▶ [TASK BRIEF]:
Looking at the listing below, retype exactly the lines starting at the one containing "[PET-MAD-S 1.6 (machine-learned potential)] CuAg2PTe4" and ending at the one containing "[PET-MAD-S 1.6 (machine-learned potential)] AuTcF6", both included, and nothing else.

▶ [RECORDS FOR THE EXERCISE]:

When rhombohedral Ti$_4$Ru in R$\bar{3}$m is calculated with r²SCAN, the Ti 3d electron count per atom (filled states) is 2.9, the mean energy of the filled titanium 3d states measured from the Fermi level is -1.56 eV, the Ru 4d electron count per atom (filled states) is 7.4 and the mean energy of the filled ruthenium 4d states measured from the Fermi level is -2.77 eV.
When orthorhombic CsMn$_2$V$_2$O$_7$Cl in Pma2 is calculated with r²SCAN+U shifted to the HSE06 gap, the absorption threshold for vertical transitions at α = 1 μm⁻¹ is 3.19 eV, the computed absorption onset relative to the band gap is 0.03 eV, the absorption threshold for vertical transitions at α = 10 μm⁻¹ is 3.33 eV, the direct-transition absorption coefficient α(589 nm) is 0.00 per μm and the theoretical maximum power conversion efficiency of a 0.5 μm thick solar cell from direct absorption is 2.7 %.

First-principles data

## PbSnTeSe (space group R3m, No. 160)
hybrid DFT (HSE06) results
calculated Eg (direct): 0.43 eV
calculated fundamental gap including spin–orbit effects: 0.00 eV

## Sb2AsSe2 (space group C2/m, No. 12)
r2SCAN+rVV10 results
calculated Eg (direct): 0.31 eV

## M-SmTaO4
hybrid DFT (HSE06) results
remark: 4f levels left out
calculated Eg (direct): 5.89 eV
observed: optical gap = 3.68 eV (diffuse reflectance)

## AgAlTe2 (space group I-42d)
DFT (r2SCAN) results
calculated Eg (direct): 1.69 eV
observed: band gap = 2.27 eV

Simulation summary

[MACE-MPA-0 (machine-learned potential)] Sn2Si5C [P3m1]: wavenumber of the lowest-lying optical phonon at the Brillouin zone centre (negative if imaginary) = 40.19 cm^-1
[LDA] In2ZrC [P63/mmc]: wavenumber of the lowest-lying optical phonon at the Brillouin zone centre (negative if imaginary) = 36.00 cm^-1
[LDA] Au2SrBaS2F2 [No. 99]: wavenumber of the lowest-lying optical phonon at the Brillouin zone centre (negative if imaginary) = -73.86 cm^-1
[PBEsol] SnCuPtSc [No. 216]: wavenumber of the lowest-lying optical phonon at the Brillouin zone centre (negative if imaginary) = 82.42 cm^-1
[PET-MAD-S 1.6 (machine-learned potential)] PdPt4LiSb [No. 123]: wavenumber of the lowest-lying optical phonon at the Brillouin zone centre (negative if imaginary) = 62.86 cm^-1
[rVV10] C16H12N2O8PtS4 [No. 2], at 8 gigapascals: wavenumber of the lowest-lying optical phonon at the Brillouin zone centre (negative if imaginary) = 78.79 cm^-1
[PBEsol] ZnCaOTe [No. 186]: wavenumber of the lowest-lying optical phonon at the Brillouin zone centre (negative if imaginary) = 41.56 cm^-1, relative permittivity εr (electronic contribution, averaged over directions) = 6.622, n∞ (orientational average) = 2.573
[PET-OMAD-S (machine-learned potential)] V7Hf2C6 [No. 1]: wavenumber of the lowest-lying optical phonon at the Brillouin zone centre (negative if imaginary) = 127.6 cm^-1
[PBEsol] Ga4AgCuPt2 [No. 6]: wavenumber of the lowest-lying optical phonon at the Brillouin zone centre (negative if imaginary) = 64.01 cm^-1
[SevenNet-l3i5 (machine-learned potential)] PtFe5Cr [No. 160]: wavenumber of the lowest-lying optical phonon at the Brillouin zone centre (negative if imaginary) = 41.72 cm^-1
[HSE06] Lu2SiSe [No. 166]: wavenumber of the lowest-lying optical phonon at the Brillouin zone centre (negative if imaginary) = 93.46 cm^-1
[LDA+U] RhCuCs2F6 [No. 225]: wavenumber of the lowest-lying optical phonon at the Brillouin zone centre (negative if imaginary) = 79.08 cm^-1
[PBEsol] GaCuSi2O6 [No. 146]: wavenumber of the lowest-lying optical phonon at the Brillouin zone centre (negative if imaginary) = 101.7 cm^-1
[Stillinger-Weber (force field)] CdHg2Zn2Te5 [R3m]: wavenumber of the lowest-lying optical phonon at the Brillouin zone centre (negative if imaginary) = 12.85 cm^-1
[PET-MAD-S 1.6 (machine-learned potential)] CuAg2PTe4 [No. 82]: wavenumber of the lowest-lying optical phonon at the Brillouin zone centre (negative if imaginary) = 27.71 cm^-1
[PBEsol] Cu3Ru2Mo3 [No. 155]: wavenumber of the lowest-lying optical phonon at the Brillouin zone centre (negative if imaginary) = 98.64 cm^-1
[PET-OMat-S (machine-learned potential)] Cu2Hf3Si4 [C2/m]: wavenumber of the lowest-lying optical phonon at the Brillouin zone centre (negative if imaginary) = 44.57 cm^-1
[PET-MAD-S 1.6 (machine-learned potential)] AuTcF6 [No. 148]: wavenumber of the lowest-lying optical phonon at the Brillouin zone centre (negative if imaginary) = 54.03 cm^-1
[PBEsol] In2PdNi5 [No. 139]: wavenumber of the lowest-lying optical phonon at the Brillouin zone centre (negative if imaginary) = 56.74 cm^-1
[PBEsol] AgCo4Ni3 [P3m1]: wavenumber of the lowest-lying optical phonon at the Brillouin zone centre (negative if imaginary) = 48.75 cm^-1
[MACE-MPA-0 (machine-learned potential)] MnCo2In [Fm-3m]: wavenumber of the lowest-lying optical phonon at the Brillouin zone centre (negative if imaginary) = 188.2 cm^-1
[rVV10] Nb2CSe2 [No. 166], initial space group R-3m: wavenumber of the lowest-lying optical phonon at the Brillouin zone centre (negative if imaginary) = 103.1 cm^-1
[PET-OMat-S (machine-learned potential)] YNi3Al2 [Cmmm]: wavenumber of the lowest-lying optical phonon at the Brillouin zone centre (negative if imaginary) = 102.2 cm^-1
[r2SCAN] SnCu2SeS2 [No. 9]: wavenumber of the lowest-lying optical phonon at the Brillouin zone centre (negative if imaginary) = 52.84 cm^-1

▶ [TASK RESULT]:
[PET-MAD-S 1.6 (machine-learned potential)] CuAg2PTe4 [No. 82]: wavenumber of the lowest-lying optical phonon at the Brillouin zone centre (negative if imaginary) = 27.71 cm^-1
[PBEsol] Cu3Ru2Mo3 [No. 155]: wavenumber of the lowest-lying optical phonon at the Brillouin zone centre (negative if imaginary) = 98.64 cm^-1
[PET-OMat-S (machine-learned potential)] Cu2Hf3Si4 [C2/m]: wavenumber of the lowest-lying optical phonon at the Brillouin zone centre (negative if imaginary) = 44.57 cm^-1
[PET-MAD-S 1.6 (machine-learned potential)] AuTcF6 [No. 148]: wavenumber of the lowest-lying optical phonon at the Brillouin zone centre (negative if imaginary) = 54.03 cm^-1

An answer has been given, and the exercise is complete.